■ What you need to do
The required output is the exact run of lines below that opens at the line with "Relaxed structures from" and closes at the line with "O 6.901 3.43 5.514".

──────── Supplied material

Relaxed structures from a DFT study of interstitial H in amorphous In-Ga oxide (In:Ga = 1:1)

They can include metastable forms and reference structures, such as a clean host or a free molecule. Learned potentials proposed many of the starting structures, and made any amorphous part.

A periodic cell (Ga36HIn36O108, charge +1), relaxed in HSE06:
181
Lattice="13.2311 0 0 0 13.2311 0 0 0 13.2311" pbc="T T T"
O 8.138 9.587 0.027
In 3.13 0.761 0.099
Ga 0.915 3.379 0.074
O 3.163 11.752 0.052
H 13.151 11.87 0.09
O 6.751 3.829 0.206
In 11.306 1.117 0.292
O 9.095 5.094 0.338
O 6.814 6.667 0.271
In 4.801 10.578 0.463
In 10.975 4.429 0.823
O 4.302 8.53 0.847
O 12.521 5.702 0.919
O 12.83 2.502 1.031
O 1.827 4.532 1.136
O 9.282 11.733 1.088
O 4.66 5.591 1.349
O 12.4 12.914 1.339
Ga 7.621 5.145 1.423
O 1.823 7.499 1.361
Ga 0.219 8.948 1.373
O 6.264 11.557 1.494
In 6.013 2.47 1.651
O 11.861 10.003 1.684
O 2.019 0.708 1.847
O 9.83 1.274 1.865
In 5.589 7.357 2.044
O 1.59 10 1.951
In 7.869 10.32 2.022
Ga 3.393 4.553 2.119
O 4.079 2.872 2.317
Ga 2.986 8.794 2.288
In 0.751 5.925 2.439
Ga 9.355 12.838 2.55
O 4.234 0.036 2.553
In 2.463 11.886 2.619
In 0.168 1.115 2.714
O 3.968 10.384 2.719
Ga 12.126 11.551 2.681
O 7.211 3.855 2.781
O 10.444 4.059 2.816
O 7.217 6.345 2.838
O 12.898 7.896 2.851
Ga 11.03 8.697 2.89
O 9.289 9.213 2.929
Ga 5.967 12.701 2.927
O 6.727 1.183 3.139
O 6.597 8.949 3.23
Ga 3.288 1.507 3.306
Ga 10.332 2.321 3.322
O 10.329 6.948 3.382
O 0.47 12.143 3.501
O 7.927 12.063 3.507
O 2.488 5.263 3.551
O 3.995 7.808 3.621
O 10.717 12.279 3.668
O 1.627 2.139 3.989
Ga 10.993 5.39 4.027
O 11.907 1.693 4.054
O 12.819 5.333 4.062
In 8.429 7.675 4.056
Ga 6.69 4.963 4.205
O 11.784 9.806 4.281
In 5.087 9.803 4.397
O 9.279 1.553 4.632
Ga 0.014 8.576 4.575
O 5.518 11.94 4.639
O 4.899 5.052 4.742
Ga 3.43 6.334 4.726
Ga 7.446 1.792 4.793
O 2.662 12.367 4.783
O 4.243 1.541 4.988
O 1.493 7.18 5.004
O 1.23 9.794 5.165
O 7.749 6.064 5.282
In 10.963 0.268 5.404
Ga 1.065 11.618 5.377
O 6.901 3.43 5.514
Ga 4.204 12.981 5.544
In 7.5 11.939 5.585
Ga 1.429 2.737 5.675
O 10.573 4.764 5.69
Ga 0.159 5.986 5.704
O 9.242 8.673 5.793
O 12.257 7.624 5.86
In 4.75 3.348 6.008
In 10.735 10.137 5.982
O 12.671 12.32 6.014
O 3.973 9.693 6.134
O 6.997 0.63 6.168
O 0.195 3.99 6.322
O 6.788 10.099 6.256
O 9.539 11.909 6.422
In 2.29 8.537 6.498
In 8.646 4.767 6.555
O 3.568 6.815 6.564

────────────────
──────── Supplied material

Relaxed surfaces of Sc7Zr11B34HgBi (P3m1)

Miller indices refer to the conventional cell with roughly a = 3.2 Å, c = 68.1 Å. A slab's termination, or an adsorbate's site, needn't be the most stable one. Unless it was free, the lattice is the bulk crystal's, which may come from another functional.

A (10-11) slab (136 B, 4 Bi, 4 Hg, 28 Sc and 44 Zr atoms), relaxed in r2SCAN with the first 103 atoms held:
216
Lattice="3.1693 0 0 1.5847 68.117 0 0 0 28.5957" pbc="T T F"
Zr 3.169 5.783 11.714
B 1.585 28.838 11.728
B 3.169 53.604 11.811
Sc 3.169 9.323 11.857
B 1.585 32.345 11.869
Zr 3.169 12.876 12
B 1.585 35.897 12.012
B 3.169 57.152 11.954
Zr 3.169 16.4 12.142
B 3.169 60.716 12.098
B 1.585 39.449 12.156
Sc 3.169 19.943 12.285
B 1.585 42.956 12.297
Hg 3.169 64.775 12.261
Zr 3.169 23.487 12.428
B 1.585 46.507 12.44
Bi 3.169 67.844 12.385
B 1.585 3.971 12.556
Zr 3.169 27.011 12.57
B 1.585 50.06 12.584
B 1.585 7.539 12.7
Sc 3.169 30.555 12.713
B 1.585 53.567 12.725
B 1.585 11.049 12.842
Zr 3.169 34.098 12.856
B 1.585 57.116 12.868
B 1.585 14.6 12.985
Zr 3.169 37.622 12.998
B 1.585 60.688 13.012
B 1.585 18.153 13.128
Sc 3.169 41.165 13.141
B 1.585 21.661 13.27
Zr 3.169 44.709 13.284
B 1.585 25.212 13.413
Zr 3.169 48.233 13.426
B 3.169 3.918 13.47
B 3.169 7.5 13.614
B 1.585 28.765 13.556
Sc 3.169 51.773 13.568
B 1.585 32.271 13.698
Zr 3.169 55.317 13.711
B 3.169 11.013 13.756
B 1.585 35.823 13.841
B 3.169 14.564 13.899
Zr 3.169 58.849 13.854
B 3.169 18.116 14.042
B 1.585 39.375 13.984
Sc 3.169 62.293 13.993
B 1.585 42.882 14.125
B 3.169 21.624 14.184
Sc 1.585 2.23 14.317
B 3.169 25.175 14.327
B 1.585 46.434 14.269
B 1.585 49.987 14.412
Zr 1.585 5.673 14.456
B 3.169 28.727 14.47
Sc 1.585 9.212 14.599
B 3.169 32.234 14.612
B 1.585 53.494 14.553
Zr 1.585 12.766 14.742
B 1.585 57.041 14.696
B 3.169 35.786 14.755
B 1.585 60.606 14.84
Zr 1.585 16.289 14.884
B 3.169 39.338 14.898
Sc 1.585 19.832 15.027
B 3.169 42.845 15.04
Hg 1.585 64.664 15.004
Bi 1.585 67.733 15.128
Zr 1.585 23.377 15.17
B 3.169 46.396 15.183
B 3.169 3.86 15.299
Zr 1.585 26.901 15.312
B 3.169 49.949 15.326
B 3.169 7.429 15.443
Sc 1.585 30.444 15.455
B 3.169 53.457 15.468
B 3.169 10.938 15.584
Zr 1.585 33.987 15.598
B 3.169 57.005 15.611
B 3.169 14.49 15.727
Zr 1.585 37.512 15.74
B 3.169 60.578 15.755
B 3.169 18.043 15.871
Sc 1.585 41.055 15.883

────────────────
──────── Supplied material

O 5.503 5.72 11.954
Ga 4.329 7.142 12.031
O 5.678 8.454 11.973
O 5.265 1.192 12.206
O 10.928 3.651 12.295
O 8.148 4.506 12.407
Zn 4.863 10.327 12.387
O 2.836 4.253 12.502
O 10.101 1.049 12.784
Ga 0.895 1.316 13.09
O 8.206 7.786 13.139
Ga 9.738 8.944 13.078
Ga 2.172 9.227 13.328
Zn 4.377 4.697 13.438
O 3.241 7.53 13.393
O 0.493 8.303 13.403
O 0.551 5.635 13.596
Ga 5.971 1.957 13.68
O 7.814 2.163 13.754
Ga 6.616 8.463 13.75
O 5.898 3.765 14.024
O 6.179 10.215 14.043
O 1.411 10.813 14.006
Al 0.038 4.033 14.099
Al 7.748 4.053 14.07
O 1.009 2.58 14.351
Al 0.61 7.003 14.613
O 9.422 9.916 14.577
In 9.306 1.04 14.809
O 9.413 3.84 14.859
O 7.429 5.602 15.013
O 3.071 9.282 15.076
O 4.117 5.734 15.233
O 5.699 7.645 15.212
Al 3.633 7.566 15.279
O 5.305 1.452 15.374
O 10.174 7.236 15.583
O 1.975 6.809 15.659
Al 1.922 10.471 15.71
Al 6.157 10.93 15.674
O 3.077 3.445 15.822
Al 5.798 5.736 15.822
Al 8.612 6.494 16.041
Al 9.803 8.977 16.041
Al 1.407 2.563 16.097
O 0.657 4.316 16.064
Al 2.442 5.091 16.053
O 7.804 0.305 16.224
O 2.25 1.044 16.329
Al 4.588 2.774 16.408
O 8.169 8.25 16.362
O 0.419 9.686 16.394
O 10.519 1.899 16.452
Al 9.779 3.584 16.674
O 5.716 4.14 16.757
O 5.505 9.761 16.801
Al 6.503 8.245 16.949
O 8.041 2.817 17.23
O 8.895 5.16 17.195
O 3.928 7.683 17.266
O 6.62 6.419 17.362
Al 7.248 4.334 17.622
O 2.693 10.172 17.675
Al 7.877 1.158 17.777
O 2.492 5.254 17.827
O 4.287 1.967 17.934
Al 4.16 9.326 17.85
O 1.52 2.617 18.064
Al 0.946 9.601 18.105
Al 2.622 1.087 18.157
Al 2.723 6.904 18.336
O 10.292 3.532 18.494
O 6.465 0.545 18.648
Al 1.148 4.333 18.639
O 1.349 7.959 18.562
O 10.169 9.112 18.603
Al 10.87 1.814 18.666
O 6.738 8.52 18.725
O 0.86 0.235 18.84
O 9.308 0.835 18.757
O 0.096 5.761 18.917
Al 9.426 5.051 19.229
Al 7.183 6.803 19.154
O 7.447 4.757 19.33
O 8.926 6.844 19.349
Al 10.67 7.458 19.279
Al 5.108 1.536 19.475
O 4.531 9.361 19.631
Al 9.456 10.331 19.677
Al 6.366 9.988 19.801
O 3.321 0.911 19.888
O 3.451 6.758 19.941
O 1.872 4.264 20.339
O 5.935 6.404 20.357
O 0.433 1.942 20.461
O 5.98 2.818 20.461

────────────────

■ Reply to the task
Relaxed structures from a DFT study of interstitial H in amorphous In-Ga oxide (In:Ga = 1:1)

They can include metastable forms and reference structures, such as a clean host or a free molecule. Learned potentials proposed many of the starting structures, and made any amorphous part.

A periodic cell (Ga36HIn36O108, charge +1), relaxed in HSE06:
181
Lattice="13.2311 0 0 0 13.2311 0 0 0 13.2311" pbc="T T T"
O 8.138 9.587 0.027
In 3.13 0.761 0.099
Ga 0.915 3.379 0.074
O 3.163 11.752 0.052
H 13.151 11.87 0.09
O 6.751 3.829 0.206
In 11.306 1.117 0.292
O 9.095 5.094 0.338
O 6.814 6.667 0.271
In 4.801 10.578 0.463
In 10.975 4.429 0.823
O 4.302 8.53 0.847
O 12.521 5.702 0.919
O 12.83 2.502 1.031
O 1.827 4.532 1.136
O 9.282 11.733 1.088
O 4.66 5.591 1.349
O 12.4 12.914 1.339
Ga 7.621 5.145 1.423
O 1.823 7.499 1.361
Ga 0.219 8.948 1.373
O 6.264 11.557 1.494
In 6.013 2.47 1.651
O 11.861 10.003 1.684
O 2.019 0.708 1.847
O 9.83 1.274 1.865
In 5.589 7.357 2.044
O 1.59 10 1.951
In 7.869 10.32 2.022
Ga 3.393 4.553 2.119
O 4.079 2.872 2.317
Ga 2.986 8.794 2.288
In 0.751 5.925 2.439
Ga 9.355 12.838 2.55
O 4.234 0.036 2.553
In 2.463 11.886 2.619
In 0.168 1.115 2.714
O 3.968 10.384 2.719
Ga 12.126 11.551 2.681
O 7.211 3.855 2.781
O 10.444 4.059 2.816
O 7.217 6.345 2.838
O 12.898 7.896 2.851
Ga 11.03 8.697 2.89
O 9.289 9.213 2.929
Ga 5.967 12.701 2.927
O 6.727 1.183 3.139
O 6.597 8.949 3.23
Ga 3.288 1.507 3.306
Ga 10.332 2.321 3.322
O 10.329 6.948 3.382
O 0.47 12.143 3.501
O 7.927 12.063 3.507
O 2.488 5.263 3.551
O 3.995 7.808 3.621
O 10.717 12.279 3.668
O 1.627 2.139 3.989
Ga 10.993 5.39 4.027
O 11.907 1.693 4.054
O 12.819 5.333 4.062
In 8.429 7.675 4.056
Ga 6.69 4.963 4.205
O 11.784 9.806 4.281
In 5.087 9.803 4.397
O 9.279 1.553 4.632
Ga 0.014 8.576 4.575
O 5.518 11.94 4.639
O 4.899 5.052 4.742
Ga 3.43 6.334 4.726
Ga 7.446 1.792 4.793
O 2.662 12.367 4.783
O 4.243 1.541 4.988
O 1.493 7.18 5.004
O 1.23 9.794 5.165
O 7.749 6.064 5.282
In 10.963 0.268 5.404
Ga 1.065 11.618 5.377
O 6.901 3.43 5.514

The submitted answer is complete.